Your instructions:
Going from the top of the data below, give again each line through the one containing "12.4 Å³/atom |", both ends kept.

Top of Material provided

TiAuCu₂(110) surface (P4/mmm, No. 123), 4.5 Å film
functional: GGA-PBEsol
workfunction: 4.5 eV

Sc₂S₂Se(100) surface (I4̄m2, No. 119), 9.4 Å film
functional: GGA-PBEsol
workfunction: 5.4 eV

gadolinium dicarbide (GdC₂) (I4/mmm, No. 139), (110) surface, 13.0 Å film
functional: GGA-PBEsol
remark: not the ground state
workfunction: 2.8 eV

Ti2HgSn (Pmmm), (110) surface, 7.3 Å film
functional: revPBE
workfunction: 4.1 eV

| Compound | Symmetry | Case | Method | Remark | Result |
|---|---|---|---|---|---|
| Ba2GaNbO6 | Fm-3m | - | PET-MAD-S 1.6 (machine-learned potential) | without LO-TO splitting | highest zone-center phonon frequency 763 cm-1 |
| SrPdO3 | C2/m, monoclinic | - | HSE06 | - | calculated smallest direct gap 3.432 eV |
| ordered ZnSe0.75Te0.25 | R3m, rhombohedral | - | PET-OMat-S (machine-learned potential) | - | elastic constant C44 21.92 GPa; Poisson's ratio (Hill average) 0.287; longitudinal speed of sound in a polycrystal 4.053 km/s; transverse speed of sound in a polycrystal 2.217 km/s; elastic Debye temperature 251.4 K |
| Ti4CuGaN2 | P-6m2, hexagonal | - | PBEsol | - | volume 12.4 Å³/atom |
| nickel ditelluride | Pnnm, orthorhombic | - | BEEF-vdW | - | lowest optical phonon at the zone centre (negative if imaginary) 58.06 cm⁻¹ |
| IrSi2 | Pnnm | - | PBEsol | - | elastic Debye temperature 415.8 K |
| MgSbO3 | R-3 | on the lattice of MgBiO3 | r²SCAN | - | mean distance to the nearest neighbour 2.095 Å; mean distance from the Sb site to its 6 nearest neighbours 2.207 Å |
| BaSrAg2Se3 | Cm, monoclinic | - | SevenNet-0 (machine-learned potential) | - | bulk modulus 36 GPa |
| MgSnZn2O4 | Pmm2 | - | PBEsol | without LO-TO splitting | highest zone-center phonon frequency 524 cm-1 |
| TaSn3S5TeSe2 | Pm, monoclinic | - | SOGGA | - | density of states within about 0.4 eV of the Fermi level 0.225 states/eV per atom |
| CaPtPb2O6 | Cmmm | at 5 GPa | LDA | - | calculated band gap 0.00 eV |
| ilmenite-type ZnSiO3 | R-3 | -1.5% uniaxial strain along [1-100] | MACE-MPA-0 (machine-learned potential) | without LO-TO splitting | highest zone-center phonon frequency 760 cm-1 |
| barium telluride | Pm-3m, cubic | - | PBEsol | - | calculated smallest direct gap 0.885 eV |
| HfNbC | Fmmm, orthorhombic | - | PBEsol | - | density 11.68 g/cm³; mean distance to the nearest neighbour 2.441 Å; lattice constant a 5.050 Å; lattice constant b 7.977 Å; lattice constant c 8.001 Å; mean distance from the Nb site to its 4 nearest neighbours 2.442 Å |
| SrMg5P4 | P-3m1, trigonal | - | r²SCAN | - | hole mass (harmonic mean over directions) 0.363 m_e |
| GaBrI2 | C2/m | - | PET-OMAD-S+D3(BJ) (machine-learned potential) | - | shear modulus (Hill average) 6.11 GPa; Young's modulus (Hill average) 15.75 GPa; Poisson's ratio (Hill average) 0.290 |
| TaPdZn2 | P4/mmm, tetragonal | - | rVV10 | - | volume 15.6 Å³/atom |
| K2AgF5 | P4/mmm | - | PBEsol | - | calculated band gap 0.00 eV |
| PtZnSi | P4/nmm, tetragonal | - | r²SCAN | - | resistivity from phonons at 300 K (in the basal plane) 15.96 μΩ cm; resistivity from phonons at 300 K (along c) 26.29 μΩ cm; electron-phonon coupling constant λ 0.893; electrons' mean free path at 300 K 5.790 nm |
| CsRb3Pb4Br12 | Pm | - | PBEsol | - | longitudinal speed of sound in a polycrystal 2.223 km/s; transverse speed of sound in a polycrystal 1.184 km/s; elastic Debye temperature 120.2 K |
| CsGaSe2 | C2, monoclinic | - | r²SCAN | - | formation energy -1.14 eV/atom |
| Y2BiO2 | I4/mmm | - | r²SCAN | without LO-TO splitting | highest zone-center phonon frequency 537 cm-1 |
| MgY2SiN4 | I-42m, tetragonal | - | r²SCAN | - | density 4.143 g/cm³; mean distance to the nearest neighbour 1.954 Å; lattice constant a 5.004 Å; lattice constant c 9.164 Å; mean distance from the Y site to its 4 nearest neighbours 2.234 Å |
| CoNiZn2 | P4/mmm, tetragonal | - | HSE06 | - | lowest optical phonon at the zone centre (negative if imaginary) 107.3 cm⁻¹ |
At the HSE06 ΔSCF on r2SCAN+rVV10 geometries level, a surface Hf atom (bonded to 3 O and 3 F, and to Cl of the adsorbate; 2.2 Å below the adsorbate-free surface's top heavy atom) beside intact adsorbed SiMe3Cl on surface-fluorinated (-111)-oriented monoclinic HfO2 (fluorine areal density 18.3 nm⁻²) (at a coverage of 0.76/nm²) (remark: its lab check passed, but had no case like this; the surface is metastable, as it has a lower form; a bond of the surface opens; less sure for a transition metal in a compound) shows a Hf 4f7/2 binding energy shift relative to the substrate peak of 0.89 eV.
At the r2SCAN ΔSCF on r2SCAN+rVV10 geometries level, a Hf atom (bonded to 3 N and 5 C, and to O of the surface) of intact adsorbed HfCp(NMe2)3 on dried a-SiO2 slab with a free OH coverage of 1.4 nm⁻² and strained Si exposed at the surface (at a coverage of 0.69/nm²) (remark: not checked against measurements; one small patch, and a learned potential made the glass; the surface is metastable, as it has a lower form; partly dissociated, with a bond stretched by over 18%; less sure for a transition metal in a compound) shows a binding-energy shift of the Hf 4f7/2 photoemission line relative to the Hf site bonded to 3 N and 5 C in the gas-phase HfCp(NMe2)3 precursor of 1.97 eV, an initial-state part of the Hf 4f7/2 shift (relative to Hf bonded to 3 N and 5 C in gaseous HfCp(NMe2)3) of 2.63 eV and a final-state (screening) part of the Hf 4f7/2 shift (relative to Hf bonded to 3 N and 5 C in gaseous HfCp(NMe2)3) of -0.66 eV.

Bottom of Material provided

Answer below:
TiAuCu₂(110) surface (P4/mmm, No. 123), 4.5 Å film
functional: GGA-PBEsol
workfunction: 4.5 eV

Sc₂S₂Se(100) surface (I4̄m2, No. 119), 9.4 Å film
functional: GGA-PBEsol
workfunction: 5.4 eV

gadolinium dicarbide (GdC₂) (I4/mmm, No. 139), (110) surface, 13.0 Å film
functional: GGA-PBEsol
remark: not the ground state
workfunction: 2.8 eV

Ti2HgSn (Pmmm), (110) surface, 7.3 Å film
functional: revPBE
workfunction: 4.1 eV

| Compound | Symmetry | Case | Method | Remark | Result |
|---|---|---|---|---|---|
| Ba2GaNbO6 | Fm-3m | - | PET-MAD-S 1.6 (machine-learned potential) | without LO-TO splitting | highest zone-center phonon frequency 763 cm-1 |
| SrPdO3 | C2/m, monoclinic | - | HSE06 | - | calculated smallest direct gap 3.432 eV |
| ordered ZnSe0.75Te0.25 | R3m, rhombohedral | - | PET-OMat-S (machine-learned potential) | - | elastic constant C44 21.92 GPa; Poisson's ratio (Hill average) 0.287; longitudinal speed of sound in a polycrystal 4.053 km/s; transverse speed of sound in a polycrystal 2.217 km/s; elastic Debye temperature 251.4 K |
| Ti4CuGaN2 | P-6m2, hexagonal | - | PBEsol | - | volume 12.4 Å³/atom |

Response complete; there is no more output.